TASK REQUIREMENTS →
Once you find the line containing "O -8.774 -1.314 9.078" in the data below, copy it and each following line exactly, up to and including the line containing "O -3.029 2.483 15.729", and nothing else.

MATERIAL SHOWN →
Relaxed structures: R-3m Bi(0001) on C2/m Zn2V2O7(110)

6 cells of Bi(0001) on 4 of Zn2V2O7(110), with [10-10] along [1-1-2]; the film is strained by +2.7% and −4.2% in the plane and +1.8% along its normal. The learned potential PET-MAD placed the film on the substrate, for up to three pairs of terminations. DFT then relaxed up to 6 Å on each side of the interface, with the rest of the substrate held and the rest of the film rigid, and the same atoms of each slab alone.

The interface (Bi36O112V32Zn32), relaxed in r2SCAN+rVV10:
212
Lattice="-5.7481 5.263 0 -8.3742 -10.5259 0 0 0 44.8" pbc="T T F"
O -8.771 -8.137 6.584
O -9.551 -2.874 6.584
O -4.584 -2.874 6.584
O -5.364 2.389 6.584
O -11.419 -5.185 6.716
O -6.452 -5.185 6.716
O -7.232 0.078 6.716
O -2.264 0.078 6.716
Zn -12.343 -6.859 7.225
Zn -7.375 -6.859 7.225
Zn -8.156 -1.596 7.225
Zn -3.188 -1.596 7.225
V -9.872 -9.105 7.439
V -10.653 -3.842 7.439
V -5.685 -3.842 7.439
V -6.466 1.421 7.439
O -11.031 -8.069 8.192
O -11.812 -2.806 8.192
O -6.844 -2.806 8.192
O -7.625 2.457 8.192
O -8.925 -9.777 8.755
O -9.705 -4.514 8.755
O -4.738 -4.514 8.755
O -5.518 0.749 8.755
O -7.994 -6.577 9.078
O -8.774 -1.314 9.078
O -3.807 -1.314 9.078
O -4.587 3.949 9.078
V -8.923 -5.475 9.964
V -9.703 -0.213 9.964
V -4.736 -0.213 9.964
V -5.516 5.051 9.964
Zn -6.551 -7.756 10.22
Zn -7.332 -2.493 10.22
Zn -2.364 -2.493 10.22
Zn -3.144 2.77 10.22
O -10.279 -6.212 10.798
O -5.311 -6.212 10.798
O -12.969 -4.298 10.767
O -8.001 -4.298 10.767
O -6.092 -0.949 10.798
O -1.124 -0.949 10.798
O -8.781 0.965 10.767
O -3.814 0.965 10.767
O -7.798 -6.763 11.625
O -8.579 -1.501 11.625
O -3.611 -1.501 11.625
O -4.392 3.762 11.625
O -10.028 -8.661 11.764
O -10.809 -3.398 11.764
O -5.841 -3.398 11.764
O -6.622 1.865 11.764
Zn -11.496 -5.22 12.171
Zn -6.529 -5.22 12.171
Zn -7.309 0.043 12.171
Zn -2.341 0.043 12.171
V -9.11 -7.454 12.531
V -9.89 -2.191 12.531
V -4.923 -2.191 12.531
V -5.703 3.072 12.531
O -10.028 -6.366 13.46
O -10.809 -1.103 13.46
O -5.841 -1.103 13.46
O -6.622 4.16 13.46
O -8.232 -8.352 13.746
O -9.012 -3.089 13.746
O -4.045 -3.089 13.746
O -4.825 2.174 13.746
O -12.184 -5.075 14.033
O -7.216 -5.075 14.033
O -7.997 0.188 14.033
O -3.029 0.188 14.033
V -13.102 -3.987 14.962
V -8.135 -3.987 14.962
V -8.915 1.276 14.962
V -3.948 1.276 14.962
Zn -10.716 -6.221 15.322
Zn -5.748 -6.221 15.322
Zn -6.529 -0.958 15.322
Zn -1.561 -0.958 15.322
O -6.436 -8.043 15.729
O -7.216 -2.78 15.729
O -2.249 -2.78 15.729
O -3.029 2.483 15.729
O -8.68 -9.932 15.885
O -9.46 -4.669 15.885
O -4.492 -4.669 15.885
O -5.273 0.594 15.885
O -11.971 -5.227 16.639
O -7.004 -5.227 16.639
O -7.784 0.036 16.639
O -2.817 0.036 16.639
O -9.248 -7.116 16.795
O -10.028 -1.853 16.795
O -5.061 -1.853 16.795
O -5.841 3.409 16.795
Zn -9.935 -8.938 17.203
Zn -10.716 -3.676 17.203
Zn -5.748 -3.676 17.203
Zn -6.529 1.587 17.203
V -13.297 -5.909 17.563
V -8.329 -5.909 17.563
V -9.11 -0.646 17.563
V -4.142 -0.646 17.563
O -8.467 -10.084 18.491
O -9.248 -4.821 18.491
O -4.28 -4.821 18.491
O -5.061 0.442 18.491
O -12.419 -6.807 18.778
O -7.451 -6.807 18.778
O -8.232 -1.544 18.778
O -3.264 -1.544 18.778
O -11.403 -3.53 19.064
O -6.436 -3.53 19.064
O -7.216 1.733 19.064
O -2.249 1.733 19.064
V -6.574 -7.705 19.993
V -7.354 -2.443 19.993
V -2.387 -2.442 19.993
V -3.167 2.82 19.993
Zn -9.935 -4.676 20.353
Zn -4.968 -4.676 20.353
Zn -5.748 0.587 20.353
Zn -0.78 0.587 20.353
O -10.62 -6.526 20.791
O -5.661 -6.524 20.793
O -1.48 -1.251 20.779
O -6.456 -1.249 20.778
O -7.864 -8.417 20.925
O -8.648 -3.155 20.93
O -3.674 -3.157 20.932
O -4.451 2.105 20.928
O -6.171 -3.691 21.741
O -4.295 -0.352 21.744
O -9.241 -0.34 21.742
O -1.978 1.539 21.741
O -6.944 1.571 21.727
O -13.441 -5.602 21.766
O -8.455 -5.591 21.77
O -11.139 -3.726 21.756
Zn -9.144 -7.394 22.27
Zn -4.938 -2.15 22.309
Zn -9.927 -2.136 22.28
Zn -5.72 3.121 22.296
V -7.57 -4.372 22.55
V -3.371 0.839 22.531
V -8.332 0.86 22.524
V -12.54 -4.398 22.558
O -7.698 -8.552 23.473
O -8.483 -3.284 23.484
O -3.487 -3.32 23.475
O -4.266 1.939 23.467
O -7.527 -0.127 23.737
O -11.808 -5.382 23.82
O -6.783 -5.321 23.805
O -2.615 -0.181 23.751
O -9.67 -7.073 24.252
O -5.445 -1.855 24.334
O -10.453 -1.816 24.268
O -6.217 3.429 24.311
V -6.607 -0.794 25.042
V -1.649 -0.809 25.042
V -10.813 -6.069 25.058
V -5.835 -6.046 25.056
Zn -8.387 -8.25 25.295
Zn -4.119 -3.059 25.312
Zn -9.17 -2.996 25.314
Zn -4.907 2.215 25.295
O -10.028 -4.748 25.814
O -5.827 0.532 25.818
O -0.908 0.551 25.781
O -5.018 -4.754 25.854
O -11.862 -7.07 25.987
O -6.924 -7.009 25.951
O -2.708 -1.779 25.981
O -7.716 -1.715 25.954
Bi -6.495 -3.381 28.223
Bi -10.622 -2.542 28.24
Bi -3.659 0.167 28.221
Bi -7.961 0.999 28.212
Bi -5.167 4.519 28.247
Bi -9.204 -6.999 28.251
Bi -6.797 -6.018 29.82
Bi -11.084 -5.158 29.821
Bi -4.075 -2.451 29.828
Bi -8.294 -1.563 29.911
Bi -1.286 1.006 29.932
Bi -5.564 1.917 29.859
Bi -7.263 -8.529 32.363
Bi -4.472 -5.019 32.369
Bi -8.741 -4.143 32.365
Bi -1.687 -1.52 32.373
Bi -5.949 -0.632 32.372
Bi -3.161 2.869 32.37
Bi -9.137 -6.734 33.987
Bi -13.407 -5.857 33.987
Bi -6.345 -3.226 33.987
Bi -10.615 -2.348 33.987
Bi -3.554 0.283 33.987
Bi -7.824 1.16 33.987
Bi -9.492 -9.259 36.56
Bi -6.7 -5.75 36.56
Bi -10.97 -4.873 36.56
Bi -3.909 -2.242 36.56
Bi -8.179 -1.364 36.56
Bi -5.387 2.144 36.56
Bi -7.092 -8.342 38.18
Bi -11.361 -7.464 38.18
Bi -4.3 -4.833 38.18
Bi -8.57 -3.956 38.18
Bi -1.509 -1.324 38.18
Bi -5.779 -0.447 38.18

The strained slab of R-3m Bi(0001) alone (Bi36), relaxed in r2SCAN+rVV10:
36
Lattice="-5.7481 5.263 0 -8.3742 -10.5259 0 0 0 23.04" pbc="T T F"
Bi -9.216 -6.921 6.539
Bi -6.424 -3.412 6.539
Bi -10.694 -2.535 6.539
Bi -3.633 0.097 6.539
Bi -7.903 0.974 6.539
Bi -5.111 4.482 6.539
Bi -6.829 -6.006 8.171
Bi -11.098 -5.129 8.171
Bi -4.037 -2.498 8.171
Bi -8.307 -1.621 8.171
Bi -1.246 1.011 8.171
Bi -5.516 1.888 8.171
Bi -7.199 -8.538 10.694
Bi -11.469 -7.661 10.694
Bi -4.408 -5.029 10.694
Bi -8.678 -4.152 10.694
Bi -1.616 -1.521 10.694
Bi -5.886 -0.644 10.694
Bi -9.077 -6.745 12.315
Bi -13.347 -5.868 12.315
Bi -6.286 -3.237 12.315
Bi -10.555 -2.359 12.315
Bi -3.494 0.272 12.315
Bi -7.764 1.149 12.315
Bi -9.432 -9.27 14.888
Bi -6.641 -5.761 14.888
Bi -10.91 -4.884 14.888
Bi -3.849 -2.252 14.888
Bi -8.119 -1.375 14.888
Bi -5.327 2.133 14.888
Bi -7.032 -8.352 16.508
Bi -11.302 -7.475 16.508
Bi -4.24 -4.844 16.508
Bi -8.51 -3.967 16.508
Bi -1.449 -1.335 16.508
Bi -5.719 -0.458 16.508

TASK RESPONSE →
O -8.774 -1.314 9.078
O -3.807 -1.314 9.078
O -4.587 3.949 9.078
V -8.923 -5.475 9.964
V -9.703 -0.213 9.964
V -4.736 -0.213 9.964
V -5.516 5.051 9.964
Zn -6.551 -7.756 10.22
Zn -7.332 -2.493 10.22
Zn -2.364 -2.493 10.22
Zn -3.144 2.77 10.22
O -10.279 -6.212 10.798
O -5.311 -6.212 10.798
O -12.969 -4.298 10.767
O -8.001 -4.298 10.767
O -6.092 -0.949 10.798
O -1.124 -0.949 10.798
O -8.781 0.965 10.767
O -3.814 0.965 10.767
O -7.798 -6.763 11.625
O -8.579 -1.501 11.625
O -3.611 -1.501 11.625
O -4.392 3.762 11.625
O -10.028 -8.661 11.764
O -10.809 -3.398 11.764
O -5.841 -3.398 11.764
O -6.622 1.865 11.764
Zn -11.496 -5.22 12.171
Zn -6.529 -5.22 12.171
Zn -7.309 0.043 12.171
Zn -2.341 0.043 12.171
V -9.11 -7.454 12.531
V -9.89 -2.191 12.531
V -4.923 -2.191 12.531
V -5.703 3.072 12.531
O -10.028 -6.366 13.46
O -10.809 -1.103 13.46
O -5.841 -1.103 13.46
O -6.622 4.16 13.46
O -8.232 -8.352 13.746
O -9.012 -3.089 13.746
O -4.045 -3.089 13.746
O -4.825 2.174 13.746
O -12.184 -5.075 14.033
O -7.216 -5.075 14.033
O -7.997 0.188 14.033
O -3.029 0.188 14.033
V -13.102 -3.987 14.962
V -8.135 -3.987 14.962
V -8.915 1.276 14.962
V -3.948 1.276 14.962
Zn -10.716 -6.221 15.322
Zn -5.748 -6.221 15.322
Zn -6.529 -0.958 15.322
Zn -1.561 -0.958 15.322
O -6.436 -8.043 15.729
O -7.216 -2.78 15.729
O -2.249 -2.78 15.729
O -3.029 2.483 15.729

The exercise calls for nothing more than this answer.